# [Problem requirements]
Exact reproduction required: the lines below from the line with "Y<sub>8</sub>Hf<sub>7</sub>TiCu<sub>32</sub> (No. 216)?" to the line with "Q: What does ML-r2SCAN give for NAuRu<sub>2</sub>O<sub>6</sub>", both ends included, and no others.

# [Provided information]

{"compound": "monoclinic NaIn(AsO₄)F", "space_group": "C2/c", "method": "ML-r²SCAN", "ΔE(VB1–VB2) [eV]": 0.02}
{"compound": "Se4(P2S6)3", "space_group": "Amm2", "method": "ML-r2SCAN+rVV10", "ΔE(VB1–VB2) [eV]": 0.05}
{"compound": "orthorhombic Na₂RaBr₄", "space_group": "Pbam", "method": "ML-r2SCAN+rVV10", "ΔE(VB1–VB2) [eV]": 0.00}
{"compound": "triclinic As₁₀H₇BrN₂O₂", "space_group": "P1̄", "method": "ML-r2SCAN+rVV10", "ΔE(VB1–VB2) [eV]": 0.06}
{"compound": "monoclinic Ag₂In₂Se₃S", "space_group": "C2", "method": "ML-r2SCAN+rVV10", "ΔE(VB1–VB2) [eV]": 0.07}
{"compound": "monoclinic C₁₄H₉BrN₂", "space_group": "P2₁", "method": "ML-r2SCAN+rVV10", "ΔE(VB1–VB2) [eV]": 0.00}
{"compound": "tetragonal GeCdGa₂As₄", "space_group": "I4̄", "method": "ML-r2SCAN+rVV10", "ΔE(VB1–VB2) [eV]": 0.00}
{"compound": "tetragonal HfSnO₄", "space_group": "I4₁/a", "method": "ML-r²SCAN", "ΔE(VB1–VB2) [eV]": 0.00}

---

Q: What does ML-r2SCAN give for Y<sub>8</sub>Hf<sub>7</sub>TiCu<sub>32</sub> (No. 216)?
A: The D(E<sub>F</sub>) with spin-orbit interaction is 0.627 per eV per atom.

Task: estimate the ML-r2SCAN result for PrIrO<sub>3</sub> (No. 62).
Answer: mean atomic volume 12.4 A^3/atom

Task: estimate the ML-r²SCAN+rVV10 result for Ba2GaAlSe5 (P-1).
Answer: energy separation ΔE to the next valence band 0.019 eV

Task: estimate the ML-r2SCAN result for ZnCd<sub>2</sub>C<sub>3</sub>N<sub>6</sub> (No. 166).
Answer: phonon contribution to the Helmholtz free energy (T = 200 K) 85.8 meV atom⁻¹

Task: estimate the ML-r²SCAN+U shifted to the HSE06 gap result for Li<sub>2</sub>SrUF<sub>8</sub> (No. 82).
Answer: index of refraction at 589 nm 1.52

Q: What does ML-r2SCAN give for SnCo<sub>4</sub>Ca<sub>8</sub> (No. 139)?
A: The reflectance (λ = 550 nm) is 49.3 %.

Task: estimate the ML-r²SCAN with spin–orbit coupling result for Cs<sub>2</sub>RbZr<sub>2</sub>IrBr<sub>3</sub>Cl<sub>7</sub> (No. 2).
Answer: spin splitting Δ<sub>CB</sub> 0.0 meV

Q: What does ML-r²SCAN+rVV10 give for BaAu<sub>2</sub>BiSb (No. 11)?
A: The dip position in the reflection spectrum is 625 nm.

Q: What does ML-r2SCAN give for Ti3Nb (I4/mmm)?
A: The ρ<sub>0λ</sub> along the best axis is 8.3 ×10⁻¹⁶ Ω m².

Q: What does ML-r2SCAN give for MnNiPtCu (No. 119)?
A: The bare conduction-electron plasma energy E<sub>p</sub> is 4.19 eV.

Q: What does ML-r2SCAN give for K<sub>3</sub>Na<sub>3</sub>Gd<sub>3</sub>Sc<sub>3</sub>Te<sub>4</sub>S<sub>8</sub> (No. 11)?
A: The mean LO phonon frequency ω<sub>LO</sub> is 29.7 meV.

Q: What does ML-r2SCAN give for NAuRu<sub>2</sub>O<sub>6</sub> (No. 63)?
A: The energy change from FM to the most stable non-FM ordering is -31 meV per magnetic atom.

# [Answer area]
Q: What does ML-r2SCAN give for Y<sub>8</sub>Hf<sub>7</sub>TiCu<sub>32</sub> (No. 216)?
A: The D(E<sub>F</sub>) with spin-orbit interaction is 0.627 per eV per atom.

Task: estimate the ML-r2SCAN result for PrIrO<sub>3</sub> (No. 62).
Answer: mean atomic volume 12.4 A^3/atom

Task: estimate the ML-r²SCAN+rVV10 result for Ba2GaAlSe5 (P-1).
Answer: energy separation ΔE to the next valence band 0.019 eV

Task: estimate the ML-r2SCAN result for ZnCd<sub>2</sub>C<sub>3</sub>N<sub>6</sub> (No. 166).
Answer: phonon contribution to the Helmholtz free energy (T = 200 K) 85.8 meV atom⁻¹

Task: estimate the ML-r²SCAN+U shifted to the HSE06 gap result for Li<sub>2</sub>SrUF<sub>8</sub> (No. 82).
Answer: index of refraction at 589 nm 1.52

Q: What does ML-r2SCAN give for SnCo<sub>4</sub>Ca<sub>8</sub> (No. 139)?
A: The reflectance (λ = 550 nm) is 49.3 %.

Task: estimate the ML-r²SCAN with spin–orbit coupling result for Cs<sub>2</sub>RbZr<sub>2</sub>IrBr<sub>3</sub>Cl<sub>7</sub> (No. 2).
Answer: spin splitting Δ<sub>CB</sub> 0.0 meV

Q: What does ML-r²SCAN+rVV10 give for BaAu<sub>2</sub>BiSb (No. 11)?
A: The dip position in the reflection spectrum is 625 nm.

Q: What does ML-r2SCAN give for Ti3Nb (I4/mmm)?
A: The ρ<sub>0λ</sub> along the best axis is 8.3 ×10⁻¹⁶ Ω m².

Q: What does ML-r2SCAN give for MnNiPtCu (No. 119)?
A: The bare conduction-electron plasma energy E<sub>p</sub> is 4.19 eV.

Q: What does ML-r2SCAN give for K<sub>3</sub>Na<sub>3</sub>Gd<sub>3</sub>Sc<sub>3</sub>Te<sub>4</sub>S<sub>8</sub> (No. 11)?
A: The mean LO phonon frequency ω<sub>LO</sub> is 29.7 meV.

Q: What does ML-r2SCAN give for NAuRu<sub>2</sub>O<sub>6</sub> (No. 63)?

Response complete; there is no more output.